Goal of the exercise: Among the entries below, find the lines with the word "made" and copy them.

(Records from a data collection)
•••••

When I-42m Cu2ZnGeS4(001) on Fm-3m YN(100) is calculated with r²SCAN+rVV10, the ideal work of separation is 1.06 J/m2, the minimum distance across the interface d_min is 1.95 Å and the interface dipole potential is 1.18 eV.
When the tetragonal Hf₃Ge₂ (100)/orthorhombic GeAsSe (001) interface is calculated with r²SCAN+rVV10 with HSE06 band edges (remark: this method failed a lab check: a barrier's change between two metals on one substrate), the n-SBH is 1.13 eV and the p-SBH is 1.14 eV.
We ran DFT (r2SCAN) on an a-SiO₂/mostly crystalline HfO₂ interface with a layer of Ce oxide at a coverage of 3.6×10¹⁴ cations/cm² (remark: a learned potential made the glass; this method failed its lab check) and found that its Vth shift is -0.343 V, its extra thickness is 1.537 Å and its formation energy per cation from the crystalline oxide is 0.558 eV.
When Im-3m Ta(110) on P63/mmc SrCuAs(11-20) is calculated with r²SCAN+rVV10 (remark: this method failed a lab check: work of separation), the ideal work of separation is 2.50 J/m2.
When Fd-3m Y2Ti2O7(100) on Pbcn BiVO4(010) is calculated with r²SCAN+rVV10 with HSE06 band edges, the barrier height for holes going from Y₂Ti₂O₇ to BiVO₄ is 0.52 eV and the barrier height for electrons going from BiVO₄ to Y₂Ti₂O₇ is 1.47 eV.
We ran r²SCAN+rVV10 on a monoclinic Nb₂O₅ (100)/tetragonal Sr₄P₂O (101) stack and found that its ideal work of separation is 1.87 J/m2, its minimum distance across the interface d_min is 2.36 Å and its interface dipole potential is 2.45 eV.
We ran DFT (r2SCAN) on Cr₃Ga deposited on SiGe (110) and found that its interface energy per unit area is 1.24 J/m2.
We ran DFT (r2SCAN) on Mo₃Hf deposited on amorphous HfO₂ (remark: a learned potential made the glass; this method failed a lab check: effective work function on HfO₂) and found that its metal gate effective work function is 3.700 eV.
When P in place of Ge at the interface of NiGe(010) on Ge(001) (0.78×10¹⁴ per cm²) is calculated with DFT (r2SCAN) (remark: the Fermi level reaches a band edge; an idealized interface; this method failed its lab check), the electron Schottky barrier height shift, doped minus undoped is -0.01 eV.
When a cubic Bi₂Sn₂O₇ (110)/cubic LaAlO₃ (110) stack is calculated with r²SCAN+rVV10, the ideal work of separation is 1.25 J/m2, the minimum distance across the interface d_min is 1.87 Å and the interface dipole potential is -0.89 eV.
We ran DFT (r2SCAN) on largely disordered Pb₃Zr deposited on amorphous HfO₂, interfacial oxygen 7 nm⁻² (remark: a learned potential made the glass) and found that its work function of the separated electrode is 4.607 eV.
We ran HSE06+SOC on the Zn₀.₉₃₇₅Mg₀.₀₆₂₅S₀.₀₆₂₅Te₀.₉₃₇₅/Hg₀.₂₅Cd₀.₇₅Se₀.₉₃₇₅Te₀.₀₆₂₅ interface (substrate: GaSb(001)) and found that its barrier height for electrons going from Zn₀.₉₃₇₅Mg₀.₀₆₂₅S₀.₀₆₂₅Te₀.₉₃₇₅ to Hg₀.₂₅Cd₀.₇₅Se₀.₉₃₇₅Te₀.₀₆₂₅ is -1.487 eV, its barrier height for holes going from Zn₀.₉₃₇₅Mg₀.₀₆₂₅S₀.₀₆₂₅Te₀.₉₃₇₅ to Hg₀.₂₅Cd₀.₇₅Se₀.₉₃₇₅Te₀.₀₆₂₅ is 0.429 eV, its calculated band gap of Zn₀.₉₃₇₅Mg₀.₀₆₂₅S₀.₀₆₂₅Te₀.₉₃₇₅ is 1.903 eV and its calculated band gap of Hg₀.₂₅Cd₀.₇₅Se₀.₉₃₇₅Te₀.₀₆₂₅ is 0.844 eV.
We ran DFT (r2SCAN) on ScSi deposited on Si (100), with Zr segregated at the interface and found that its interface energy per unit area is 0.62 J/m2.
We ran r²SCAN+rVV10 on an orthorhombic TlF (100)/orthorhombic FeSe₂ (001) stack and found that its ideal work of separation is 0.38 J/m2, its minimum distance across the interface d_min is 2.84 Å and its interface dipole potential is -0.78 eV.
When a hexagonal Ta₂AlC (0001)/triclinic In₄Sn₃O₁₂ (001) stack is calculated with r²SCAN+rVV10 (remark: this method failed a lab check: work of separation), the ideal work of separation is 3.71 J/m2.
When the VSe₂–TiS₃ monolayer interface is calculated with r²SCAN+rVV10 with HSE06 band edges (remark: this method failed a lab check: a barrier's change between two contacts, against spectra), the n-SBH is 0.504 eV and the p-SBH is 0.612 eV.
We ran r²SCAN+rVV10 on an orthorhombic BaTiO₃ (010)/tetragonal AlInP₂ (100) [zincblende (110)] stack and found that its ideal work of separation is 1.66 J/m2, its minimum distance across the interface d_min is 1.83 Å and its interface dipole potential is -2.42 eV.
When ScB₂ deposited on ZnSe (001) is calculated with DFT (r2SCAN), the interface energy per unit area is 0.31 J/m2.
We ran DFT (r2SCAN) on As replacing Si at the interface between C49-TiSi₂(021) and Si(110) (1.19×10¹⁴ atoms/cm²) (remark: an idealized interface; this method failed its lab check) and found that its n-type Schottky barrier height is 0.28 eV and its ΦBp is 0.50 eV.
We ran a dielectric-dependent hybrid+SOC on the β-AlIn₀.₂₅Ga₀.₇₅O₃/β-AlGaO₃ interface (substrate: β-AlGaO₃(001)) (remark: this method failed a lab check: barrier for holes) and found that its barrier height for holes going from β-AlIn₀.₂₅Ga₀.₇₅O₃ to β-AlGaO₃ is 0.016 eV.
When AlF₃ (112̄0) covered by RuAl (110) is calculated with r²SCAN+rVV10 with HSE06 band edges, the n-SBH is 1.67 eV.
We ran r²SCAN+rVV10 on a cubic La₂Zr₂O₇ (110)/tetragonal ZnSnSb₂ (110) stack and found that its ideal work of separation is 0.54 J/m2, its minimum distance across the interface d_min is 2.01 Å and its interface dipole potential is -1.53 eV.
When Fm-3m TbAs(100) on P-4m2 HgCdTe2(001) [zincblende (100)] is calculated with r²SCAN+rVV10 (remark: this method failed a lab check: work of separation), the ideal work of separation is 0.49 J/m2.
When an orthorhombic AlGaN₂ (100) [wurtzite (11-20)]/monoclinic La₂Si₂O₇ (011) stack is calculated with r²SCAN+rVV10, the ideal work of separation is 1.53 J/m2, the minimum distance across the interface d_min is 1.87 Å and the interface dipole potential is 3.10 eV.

•••••

Result:
We ran DFT (r2SCAN) on an a-SiO₂/mostly crystalline HfO₂ interface with a layer of Ce oxide at a coverage of 3.6×10¹⁴ cations/cm² (remark: a learned potential made the glass; this method failed its lab check) and found that its Vth shift is -0.343 V, its extra thickness is 1.537 Å and its formation energy per cation from the crystalline oxide is 0.558 eV.
We ran DFT (r2SCAN) on Mo₃Hf deposited on amorphous HfO₂ (remark: a learned potential made the glass; this method failed a lab check: effective work function on HfO₂) and found that its metal gate effective work function is 3.700 eV.
We ran DFT (r2SCAN) on largely disordered Pb₃Zr deposited on amorphous HfO₂, interfacial oxygen 7 nm⁻² (remark: a learned potential made the glass) and found that its work function of the separated electrode is 4.607 eV.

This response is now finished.